Problem requirements: Repeat exactly, and only, the lines below starting at the line that contains "[DFT (PBEsol)] La1" and ending at the line that contains "[mTASK] Al3 As1", inclusive of both.

Stored items
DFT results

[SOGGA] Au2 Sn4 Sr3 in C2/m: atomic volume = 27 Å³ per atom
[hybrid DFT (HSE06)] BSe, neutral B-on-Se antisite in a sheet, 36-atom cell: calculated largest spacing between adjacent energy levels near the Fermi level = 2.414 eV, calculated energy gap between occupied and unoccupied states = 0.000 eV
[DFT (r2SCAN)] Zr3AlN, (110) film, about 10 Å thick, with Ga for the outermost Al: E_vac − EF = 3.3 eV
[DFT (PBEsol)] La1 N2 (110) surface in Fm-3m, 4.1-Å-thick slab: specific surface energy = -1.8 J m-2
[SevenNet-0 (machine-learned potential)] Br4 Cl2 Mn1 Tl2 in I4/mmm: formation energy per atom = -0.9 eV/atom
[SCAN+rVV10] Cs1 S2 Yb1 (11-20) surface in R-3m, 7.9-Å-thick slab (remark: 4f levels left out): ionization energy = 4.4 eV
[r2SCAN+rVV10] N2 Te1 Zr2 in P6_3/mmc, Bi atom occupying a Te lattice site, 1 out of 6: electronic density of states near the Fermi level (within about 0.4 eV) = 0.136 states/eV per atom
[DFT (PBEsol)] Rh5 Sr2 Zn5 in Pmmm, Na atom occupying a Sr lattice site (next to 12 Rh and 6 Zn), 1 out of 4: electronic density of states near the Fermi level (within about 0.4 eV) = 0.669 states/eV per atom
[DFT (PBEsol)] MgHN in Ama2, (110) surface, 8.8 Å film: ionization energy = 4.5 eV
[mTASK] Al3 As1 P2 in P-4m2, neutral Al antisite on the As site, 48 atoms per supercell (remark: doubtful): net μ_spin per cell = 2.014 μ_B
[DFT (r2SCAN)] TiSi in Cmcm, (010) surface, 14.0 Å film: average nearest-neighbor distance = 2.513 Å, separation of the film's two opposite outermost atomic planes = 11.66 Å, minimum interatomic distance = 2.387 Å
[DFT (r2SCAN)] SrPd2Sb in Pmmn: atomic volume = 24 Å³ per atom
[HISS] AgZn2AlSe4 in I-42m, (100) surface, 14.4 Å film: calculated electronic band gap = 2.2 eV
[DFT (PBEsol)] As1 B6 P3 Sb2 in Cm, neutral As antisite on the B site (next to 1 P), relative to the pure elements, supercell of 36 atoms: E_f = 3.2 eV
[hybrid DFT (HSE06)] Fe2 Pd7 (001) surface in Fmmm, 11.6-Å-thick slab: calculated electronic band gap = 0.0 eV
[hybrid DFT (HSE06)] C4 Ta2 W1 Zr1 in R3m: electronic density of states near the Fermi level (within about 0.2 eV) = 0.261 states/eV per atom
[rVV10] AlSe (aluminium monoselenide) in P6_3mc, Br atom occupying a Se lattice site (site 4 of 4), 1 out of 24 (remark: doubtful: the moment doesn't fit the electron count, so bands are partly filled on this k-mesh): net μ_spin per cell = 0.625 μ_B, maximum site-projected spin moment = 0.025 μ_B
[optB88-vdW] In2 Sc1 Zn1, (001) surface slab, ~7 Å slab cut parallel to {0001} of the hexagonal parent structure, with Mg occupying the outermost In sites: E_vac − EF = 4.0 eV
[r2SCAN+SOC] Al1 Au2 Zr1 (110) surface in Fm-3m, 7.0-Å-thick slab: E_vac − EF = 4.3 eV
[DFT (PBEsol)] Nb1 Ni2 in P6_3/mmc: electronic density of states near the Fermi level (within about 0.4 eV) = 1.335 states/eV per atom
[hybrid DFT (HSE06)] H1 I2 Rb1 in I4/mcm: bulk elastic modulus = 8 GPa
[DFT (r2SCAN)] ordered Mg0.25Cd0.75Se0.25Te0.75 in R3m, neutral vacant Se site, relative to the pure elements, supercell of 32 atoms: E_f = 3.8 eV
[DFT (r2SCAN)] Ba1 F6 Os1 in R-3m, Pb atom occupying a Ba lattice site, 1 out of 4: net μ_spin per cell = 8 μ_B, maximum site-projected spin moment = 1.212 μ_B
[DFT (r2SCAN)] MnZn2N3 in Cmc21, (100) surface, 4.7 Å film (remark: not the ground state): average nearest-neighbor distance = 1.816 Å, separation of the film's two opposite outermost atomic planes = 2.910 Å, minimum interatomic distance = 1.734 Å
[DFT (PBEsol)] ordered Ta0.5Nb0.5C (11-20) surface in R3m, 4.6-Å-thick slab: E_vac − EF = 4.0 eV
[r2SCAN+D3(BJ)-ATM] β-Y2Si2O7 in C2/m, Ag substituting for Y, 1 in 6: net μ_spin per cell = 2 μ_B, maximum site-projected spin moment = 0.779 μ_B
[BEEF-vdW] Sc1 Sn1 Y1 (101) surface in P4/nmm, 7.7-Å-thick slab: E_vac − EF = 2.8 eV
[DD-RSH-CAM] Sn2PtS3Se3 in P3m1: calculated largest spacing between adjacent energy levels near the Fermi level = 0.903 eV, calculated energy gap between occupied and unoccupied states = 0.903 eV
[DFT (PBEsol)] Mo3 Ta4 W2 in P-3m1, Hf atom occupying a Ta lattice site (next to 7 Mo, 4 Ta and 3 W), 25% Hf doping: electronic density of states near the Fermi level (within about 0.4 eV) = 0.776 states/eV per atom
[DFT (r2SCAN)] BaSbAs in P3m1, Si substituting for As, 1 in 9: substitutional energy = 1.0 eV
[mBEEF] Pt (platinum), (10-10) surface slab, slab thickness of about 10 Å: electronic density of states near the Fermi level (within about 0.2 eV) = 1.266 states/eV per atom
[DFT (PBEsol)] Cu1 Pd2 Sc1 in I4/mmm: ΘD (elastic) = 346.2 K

Solution:
[DFT (PBEsol)] La1 N2 (110) surface in Fm-3m, 4.1-Å-thick slab: specific surface energy = -1.8 J m-2
[SevenNet-0 (machine-learned potential)] Br4 Cl2 Mn1 Tl2 in I4/mmm: formation energy per atom = -0.9 eV/atom
[SCAN+rVV10] Cs1 S2 Yb1 (11-20) surface in R-3m, 7.9-Å-thick slab (remark: 4f levels left out): ionization energy = 4.4 eV
[r2SCAN+rVV10] N2 Te1 Zr2 in P6_3/mmc, Bi atom occupying a Te lattice site, 1 out of 6: electronic density of states near the Fermi level (within about 0.4 eV) = 0.136 states/eV per atom
[DFT (PBEsol)] Rh5 Sr2 Zn5 in Pmmm, Na atom occupying a Sr lattice site (next to 12 Rh and 6 Zn), 1 out of 4: electronic density of states near the Fermi level (within about 0.4 eV) = 0.669 states/eV per atom
[DFT (PBEsol)] MgHN in Ama2, (110) surface, 8.8 Å film: ionization energy = 4.5 eV
[mTASK] Al3 As1 P2 in P-4m2, neutral Al antisite on the As site, 48 atoms per supercell (remark: doubtful): net μ_spin per cell = 2.014 μ_B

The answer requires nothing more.